Prompt — This exercise requires an exact copy of each line from the one containing "At the r2SCAN level, triclinic" down to the last line below.

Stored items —
According to r2SCAN, cubic PdZr₃ (Pm-3n, No. 223) has a DOS at the Fermi level of 1.29 per eV per atom.
According to r2SCAN, Sr2Cu2S3 (C2/m) has a formation energy from the elements of -1.40 eV per atom.
At the r2SCAN level, orthorhombic InLa (Cmcm, No. 63) shows a theoretical electronic band gap of 0.00 eV.
According to r2SCAN, trigonal Tl₂IrNaH₆ (P-3m1, No. 164) has a hydrogen electric field gradient (Vzz) of 1.15 ×10²¹ V/m², a ηQ(H) of 0.03, an absolute value of the nuclear quadrupole coupling constant of hydrogen of 0.079 MHz and a max. NQR freq. (H) of 0.060 MHz.
At the r²SCAN+rVV10 level, NaIrCl4 (C2/m) shows an Ir 5d orbital occupancy per atom of 7.4, an Ir 5d-band center vs. VBM (occupied states) of -2.37 eV, a Cl 3p orbital occupancy per atom of 5.4 and a Cl 3p-band center vs. VBM (occupied states) of -3.37 eV.
At the r2SCAN level, triclinic Cu₂AgSiF₈ (P-1, No. 2) shows a site-projected magnetic moment of Cu of 0.42 μ_B.
At the r2SCAN level, tetragonal InPd₂BaSi (P4/nmm, No. 129) shows a volume per atom of 21.9 Å^3/atom.
At the r2SCAN level, hexagonal Al₉Mn₃Ge (P6₃/mmc, No. 194) shows a volume per atom of 14.7 Å^3/atom.
At the r²SCAN + SOC level, monoclinic B₈O (P2₁/m, No. 11) shows a spin-splitting energy ΔE (VB) of 0.00 meV, a valence-band linear Rashba/Dresselhaus spin-splitting coefficient of 0.00 eV Å, a conduction-band spin splitting of 0.00 meV and a spin-splitting coefficient α for conduction electrons of 0.00 eV Å.
At the r2SCAN level, monoclinic Zn₂Ca₂As₃ (C2/m, No. 12) shows a formation energy relative to the convex hull of 8 meV/atom, a cohesive energy (E_coh) of 3.18 eV per atom and a crystallographic density Dx of 4.76 g/cm3.
At the r2SCAN level, hexagonal BiAuAg₆ (P-6m2, No. 187) shows a Re εr at 633 nm wavelength of -18 and an ε″(633 nm) of 14.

Output —
At the r2SCAN level, triclinic Cu₂AgSiF₈ (P-1, No. 2) shows a site-projected magnetic moment of Cu of 0.42 μ_B.
At the r2SCAN level, tetragonal InPd₂BaSi (P4/nmm, No. 129) shows a volume per atom of 21.9 Å^3/atom.
At the r2SCAN level, hexagonal Al₉Mn₃Ge (P6₃/mmc, No. 194) shows a volume per atom of 14.7 Å^3/atom.
At the r²SCAN + SOC level, monoclinic B₈O (P2₁/m, No. 11) shows a spin-splitting energy ΔE (VB) of 0.00 meV, a valence-band linear Rashba/Dresselhaus spin-splitting coefficient of 0.00 eV Å, a conduction-band spin splitting of 0.00 meV and a spin-splitting coefficient α for conduction electrons of 0.00 eV Å.
At the r2SCAN level, monoclinic Zn₂Ca₂As₃ (C2/m, No. 12) shows a formation energy relative to the convex hull of 8 meV/atom, a cohesive energy (E_coh) of 3.18 eV per atom and a crystallographic density Dx of 4.76 g/cm3.
At the r2SCAN level, hexagonal BiAuAg₆ (P-6m2, No. 187) shows a Re εr at 633 nm wavelength of -18 and an ε″(633 nm) of 14.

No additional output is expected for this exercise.